**WORK INSTRUCTIONS**
The expected output is an exact restatement of all the records.

GIVEN RECORDS below:

# Machine-learning estimates for known or invented materials (not simulated directly)

La2AuSe in Cmcm, no. 63 was studied in ML-HSE06, where its predicted band gap equals 0.00 eV. Co3MnSe4 in P-43m, no. 215 was studied in ML-HSE06, where its predicted band gap equals 1.85 eV. Within ML-HSE06, TeS2 in R-3m, no. 166 is found to have a predicted band gap of 0.70 eV. Within ML-HSE06, NiNb2Te2O10 in P-1 is found to have a predicted band gap of 3.88 eV. AgRhS2 in R-3m, no. 166 was studied in ML-HSE06, where its predicted band gap equals 1.65 eV. K2AgAuTe2 in Fmmm, no. 69 was studied in ML-HSEsol, where its predicted band gap equals 1.32 eV. Within ML-HSE06, Ba3ZnO4 in I-43d is found to have a predicted band gap of 3.62 eV. Li2ZnO2 in Ibam, no. 72 was studied in ML-HSE06, where its predicted band gap equals 4.30 eV. CsDyZnSe3 in Cmcm, no. 63 was studied in ML-HSE06 (remark: 4f levels left out), where its predicted band gap equals 3.06 eV. Ra2SrOsO6 in Fm-3m was studied in ML-HSE06, where its predicted band gap equals 0.89 eV. Within ML-HSE06, Al2TiI2Br6 in C2/m, no. 12 is found to have a predicted band gap of 3.05 eV. Within ML-GW (G₀W₀@HSE06), Al4O3Se in R32, no. 155 is found to have a predicted band gap of 2.92 eV. Within ML-HSE06, FrHCl3 in I4/mmm, no. 139 is found to have a predicted band gap of 4.06 eV. Y3ScTe4 in Cmmm, no. 65 was studied in ML-HSE06, where its predicted band gap equals 0.00 eV. Within ML-HSE06, Cs5Mn2Hg2I5Cl8 in P-421m is found to have a predicted band gap of 2.59 eV. YPS4 in P42/mmc was studied in ML-DD-r2SCANH with spin-orbit coupling, where its predicted band gap equals 3.50 eV. Li4Sb4Se3S4O in R3m, no. 160 was studied in ML-HSE06, where its predicted band gap equals 1.20 eV. Li3TbSb2 in P-3m1, no. 164 was studied in ML-HSE06 (remark: 4f levels left out), where its predicted band gap equals 0.00 eV. Y4GaC2As in P-3m1 was studied in ML-HSE06, where its predicted band gap equals 0.00 eV. Ba3Pd2S in Cmmm was studied in ML-HSE06, where its predicted band gap equals 0.00 eV. Within ML-HSEsol, NaBa2CuO4 in P-421m is found to have a predicted band gap of 2.35 eV. Within ML-GW (G₀W₀@r2SCAN), Mn7NiNb16O48 in Fmm2 is found to have a predicted band gap of 2.15 eV. Within ML-HSE06+D3, Fr8Li4Ga3AlAs8 in C2, no. 5 is found to have a predicted band gap of 1.38 eV. Within ML-HSE06, PbSiO3 in C2/c, no. 15 is found to have a predicted band gap of 4.45 eV. Mg6Sn2Si in P2221, no. 17 was studied in ML-HSE06, where its predicted band gap equals 0.25 eV. CaAl5O7 in P21/c was studied in ML-HSE06, where its predicted band gap equals 1.96 eV. CaFeCrO4 in Imma, no. 74 was studied in ML-HSE06, where its predicted band gap equals 2.98 eV. Within ML-HSE06 with spin-orbit coupling, Rb3KAu2As2 in P-1, no. 2 is found to have a predicted band gap of 1.51 eV. LiZr2Pt3O5 in Pm-3n, no. 223 was studied in ML-HSE06, where its predicted band gap equals 0.00 eV. K8Cr4S9O9 in Aem2, no. 39 was studied in ML-HSE06, where its predicted band gap equals 2.10 eV. CdMg4Te4S in I-4, no. 82 was studied in ML-HSE06, where its predicted band gap equals 3.00 eV. Within ML-GW (G₀W₀@r2SCAN), MgBe2Te3 in Cc, no. 9 is found to have a predicted band gap of 3.46 eV.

Estimates, from a fitted model

Columns: ML-estimated band-gap energy [eV]; ML-estimated Debye temperature [K]; ML-estimated high-frequency permittivity
NSiB6 = 2.62 1175 7.0
Sr10Mn7V2O28 = 1.55 478 5.7
Zn0.05Mg0.95GaAlS4 = 3.83 370 4.8
CsLaYb6S11 = 2.04 244 5.7
Sr5Nb3SiN3O10 = 2.58 442 4.7
Ge0.72Sn0.28Bi2Te4 = 0.20 155 35
Sr2Ni0.88Zn0.12TeO6 = 3.88 391 3.8
Ca0.08Ba1.92HoTaCe0.018O6.04 = 4.46 425 4.3
Sr0.1Ca2.9WO6 = 3.68 461 3.9
AgCdPr2Se4 = 1.65 204 7.4
Cs0.9Rb0.1Tl0.84Br3 = 2.05 108 4.1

ML-r2SCAN gives tetragonal Pt2Rh [#139] a modulus of rigidity (G) of 102 GPa.
ML-r2SCAN gives Y5Nb6Ga4Re5 [P4/mmm] a modulus of rigidity (G) of 61 GPa.
ML-r2SCAN gives Ba2SrAg [Cmcm] a modulus of rigidity (G) of 7 GPa.
ML-r2SCAN predicts that rhombohedral Nb6Zr20CaAs27 [#166] has a modulus of rigidity (G) of 70 GPa.
ML-r2SCAN predicts that rhombohedral SrHfB2O6 [#148] has a modulus of rigidity (G) of 52 GPa.
ML-r2SCAN predicts that SrCuMg(PO4)2 [P-1] has a modulus of rigidity (G) of 48 GPa.
ML-r2SCAN gives trigonal PbNd2BrN5 [#164] a modulus of rigidity (G) of 20 GPa.
ML-r2SCAN predicts that trigonal NaMg9Sn6BPt8 [#156] has a modulus of rigidity (G) of 38 GPa.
{"formula": "C6H11BiCl2O", "sg": "P-1, triclinic", "xc": "ML-r2SCAN+rVV10 shifted to the HSE06 gap", "predicted onset above band gap [eV]": 0.081}
{"formula": "K2Al(CO3)(PO4)", "sg": "P2_1/m, monoclinic", "xc": "ML-r2SCAN shifted to the HSE06 gap", "predicted onset above band gap [eV]": 1.141}
{"formula": "Sr2Ni3O8", "sg": "C2/m, monoclinic", "xc": "ML-r2SCAN+U shifted to the HSE06 gap", "predicted onset above band gap [eV]": 0.232}
{"formula": "MgCoAgI3Cl3", "sg": "C2/c, monoclinic", "xc": "ML-r2SCAN+U shifted to the HSE06 gap", "predicted onset above band gap [eV]": 0.104}
{"formula": "Rb3Ra2NpO6", "sg": "C2/m", "xc": "ML-r2SCAN shifted to the HSE06 gap", "predicted onset above band gap [eV]": 0.511}
{"formula": "YBi2O4F", "sg": "P4/mmm, tetragonal", "xc": "ML-r2SCAN shifted to the HSE06 gap", "predicted onset above band gap [eV]": 0.647}
{"formula": "Ca2InTaO6", "sg": "I4/m", "xc": "ML-r2SCAN shifted to the HSE06 gap", "predicted onset above band gap [eV]": 0.293}
{"formula": "SrPbPdO3", "sg": "Imm2, orthorhombic", "xc": "ML-r2SCAN shifted to the HSE06 gap", "predicted onset above band gap [eV]": 0.631}
{"formula": "Ba2SrCa9O12", "sg": "Cm, monoclinic", "xc": "ML-r2SCAN shifted to the HSE06 gap", "predicted onset above band gap [eV]": 0.283}
{"formula": "Hg16H15NO3Te", "sg": "P-1, triclinic", "xc": "ML-r2SCAN+rVV10 shifted to the HSE06 gap", "predicted onset above band gap [eV]": 0.445}
{"formula": "BaBiF5", "sg": "P-1, triclinic", "xc": "ML-r2SCAN shifted to the HSE06 gap + SOC", "predicted onset above band gap [eV]": 0.074}
{"formula": "LuCr2Ag5Cl14", "sg": "C2, monoclinic", "xc": "ML-r2SCAN+U+rVV10 shifted to the HSE06 gap", "predicted onset above band gap [eV]": 0.094}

End of GIVEN RECORDS.

**ANSWER TO THIS PROBLEM**
# Machine-learning estimates for known or invented materials (not simulated directly)

La2AuSe in Cmcm, no. 63 was studied in ML-HSE06, where its predicted band gap equals 0.00 eV. Co3MnSe4 in P-43m, no. 215 was studied in ML-HSE06, where its predicted band gap equals 1.85 eV. Within ML-HSE06, TeS2 in R-3m, no. 166 is found to have a predicted band gap of 0.70 eV. Within ML-HSE06, NiNb2Te2O10 in P-1 is found to have a predicted band gap of 3.88 eV. AgRhS2 in R-3m, no. 166 was studied in ML-HSE06, where its predicted band gap equals 1.65 eV. K2AgAuTe2 in Fmmm, no. 69 was studied in ML-HSEsol, where its predicted band gap equals 1.32 eV. Within ML-HSE06, Ba3ZnO4 in I-43d is found to have a predicted band gap of 3.62 eV. Li2ZnO2 in Ibam, no. 72 was studied in ML-HSE06, where its predicted band gap equals 4.30 eV. CsDyZnSe3 in Cmcm, no. 63 was studied in ML-HSE06 (remark: 4f levels left out), where its predicted band gap equals 3.06 eV. Ra2SrOsO6 in Fm-3m was studied in ML-HSE06, where its predicted band gap equals 0.89 eV. Within ML-HSE06, Al2TiI2Br6 in C2/m, no. 12 is found to have a predicted band gap of 3.05 eV. Within ML-GW (G₀W₀@HSE06), Al4O3Se in R32, no. 155 is found to have a predicted band gap of 2.92 eV. Within ML-HSE06, FrHCl3 in I4/mmm, no. 139 is found to have a predicted band gap of 4.06 eV. Y3ScTe4 in Cmmm, no. 65 was studied in ML-HSE06, where its predicted band gap equals 0.00 eV. Within ML-HSE06, Cs5Mn2Hg2I5Cl8 in P-421m is found to have a predicted band gap of 2.59 eV. YPS4 in P42/mmc was studied in ML-DD-r2SCANH with spin-orbit coupling, where its predicted band gap equals 3.50 eV. Li4Sb4Se3S4O in R3m, no. 160 was studied in ML-HSE06, where its predicted band gap equals 1.20 eV. Li3TbSb2 in P-3m1, no. 164 was studied in ML-HSE06 (remark: 4f levels left out), where its predicted band gap equals 0.00 eV. Y4GaC2As in P-3m1 was studied in ML-HSE06, where its predicted band gap equals 0.00 eV. Ba3Pd2S in Cmmm was studied in ML-HSE06, where its predicted band gap equals 0.00 eV. Within ML-HSEsol, NaBa2CuO4 in P-421m is found to have a predicted band gap of 2.35 eV. Within ML-GW (G₀W₀@r2SCAN), Mn7NiNb16O48 in Fmm2 is found to have a predicted band gap of 2.15 eV. Within ML-HSE06+D3, Fr8Li4Ga3AlAs8 in C2, no. 5 is found to have a predicted band gap of 1.38 eV. Within ML-HSE06, PbSiO3 in C2/c, no. 15 is found to have a predicted band gap of 4.45 eV. Mg6Sn2Si in P2221, no. 17 was studied in ML-HSE06, where its predicted band gap equals 0.25 eV. CaAl5O7 in P21/c was studied in ML-HSE06, where its predicted band gap equals 1.96 eV. CaFeCrO4 in Imma, no. 74 was studied in ML-HSE06, where its predicted band gap equals 2.98 eV. Within ML-HSE06 with spin-orbit coupling, Rb3KAu2As2 in P-1, no. 2 is found to have a predicted band gap of 1.51 eV. LiZr2Pt3O5 in Pm-3n, no. 223 was studied in ML-HSE06, where its predicted band gap equals 0.00 eV. K8Cr4S9O9 in Aem2, no. 39 was studied in ML-HSE06, where its predicted band gap equals 2.10 eV. CdMg4Te4S in I-4, no. 82 was studied in ML-HSE06, where its predicted band gap equals 3.00 eV. Within ML-GW (G₀W₀@r2SCAN), MgBe2Te3 in Cc, no. 9 is found to have a predicted band gap of 3.46 eV.

Estimates, from a fitted model

Columns: ML-estimated band-gap energy [eV]; ML-estimated Debye temperature [K]; ML-estimated high-frequency permittivity
NSiB6 = 2.62 1175 7.0
Sr10Mn7V2O28 = 1.55 478 5.7
Zn0.05Mg0.95GaAlS4 = 3.83 370 4.8
CsLaYb6S11 = 2.04 244 5.7
Sr5Nb3SiN3O10 = 2.58 442 4.7
Ge0.72Sn0.28Bi2Te4 = 0.20 155 35
Sr2Ni0.88Zn0.12TeO6 = 3.88 391 3.8
Ca0.08Ba1.92HoTaCe0.018O6.04 = 4.46 425 4.3
Sr0.1Ca2.9WO6 = 3.68 461 3.9
AgCdPr2Se4 = 1.65 204 7.4
Cs0.9Rb0.1Tl0.84Br3 = 2.05 108 4.1

ML-r2SCAN gives tetragonal Pt2Rh [#139] a modulus of rigidity (G) of 102 GPa.
ML-r2SCAN gives Y5Nb6Ga4Re5 [P4/mmm] a modulus of rigidity (G) of 61 GPa.
ML-r2SCAN gives Ba2SrAg [Cmcm] a modulus of rigidity (G) of 7 GPa.
ML-r2SCAN predicts that rhombohedral Nb6Zr20CaAs27 [#166] has a modulus of rigidity (G) of 70 GPa.
ML-r2SCAN predicts that rhombohedral SrHfB2O6 [#148] has a modulus of rigidity (G) of 52 GPa.
ML-r2SCAN predicts that SrCuMg(PO4)2 [P-1] has a modulus of rigidity (G) of 48 GPa.
ML-r2SCAN gives trigonal PbNd2BrN5 [#164] a modulus of rigidity (G) of 20 GPa.
ML-r2SCAN predicts that trigonal NaMg9Sn6BPt8 [#156] has a modulus of rigidity (G) of 38 GPa.
{"formula": "C6H11BiCl2O", "sg": "P-1, triclinic", "xc": "ML-r2SCAN+rVV10 shifted to the HSE06 gap", "predicted onset above band gap [eV]": 0.081}
{"formula": "K2Al(CO3)(PO4)", "sg": "P2_1/m, monoclinic", "xc": "ML-r2SCAN shifted to the HSE06 gap", "predicted onset above band gap [eV]": 1.141}
{"formula": "Sr2Ni3O8", "sg": "C2/m, monoclinic", "xc": "ML-r2SCAN+U shifted to the HSE06 gap", "predicted onset above band gap [eV]": 0.232}
{"formula": "MgCoAgI3Cl3", "sg": "C2/c, monoclinic", "xc": "ML-r2SCAN+U shifted to the HSE06 gap", "predicted onset above band gap [eV]": 0.104}
{"formula": "Rb3Ra2NpO6", "sg": "C2/m", "xc": "ML-r2SCAN shifted to the HSE06 gap", "predicted onset above band gap [eV]": 0.511}
{"formula": "YBi2O4F", "sg": "P4/mmm, tetragonal", "xc": "ML-r2SCAN shifted to the HSE06 gap", "predicted onset above band gap [eV]": 0.647}
{"formula": "Ca2InTaO6", "sg": "I4/m", "xc": "ML-r2SCAN shifted to the HSE06 gap", "predicted onset above band gap [eV]": 0.293}
{"formula": "SrPbPdO3", "sg": "Imm2, orthorhombic", "xc": "ML-r2SCAN shifted to the HSE06 gap", "predicted onset above band gap [eV]": 0.631}
{"formula": "Ba2SrCa9O12", "sg": "Cm, monoclinic", "xc": "ML-r2SCAN shifted to the HSE06 gap", "predicted onset above band gap [eV]": 0.283}
{"formula": "Hg16H15NO3Te", "sg": "P-1, triclinic", "xc": "ML-r2SCAN+rVV10 shifted to the HSE06 gap", "predicted onset above band gap [eV]": 0.445}
{"formula": "BaBiF5", "sg": "P-1, triclinic", "xc": "ML-r2SCAN shifted to the HSE06 gap + SOC", "predicted onset above band gap [eV]": 0.074}
{"formula": "LuCr2Ag5Cl14", "sg": "C2, monoclinic", "xc": "ML-r2SCAN+U+rVV10 shifted to the HSE06 gap", "predicted onset above band gap [eV]": 0.094}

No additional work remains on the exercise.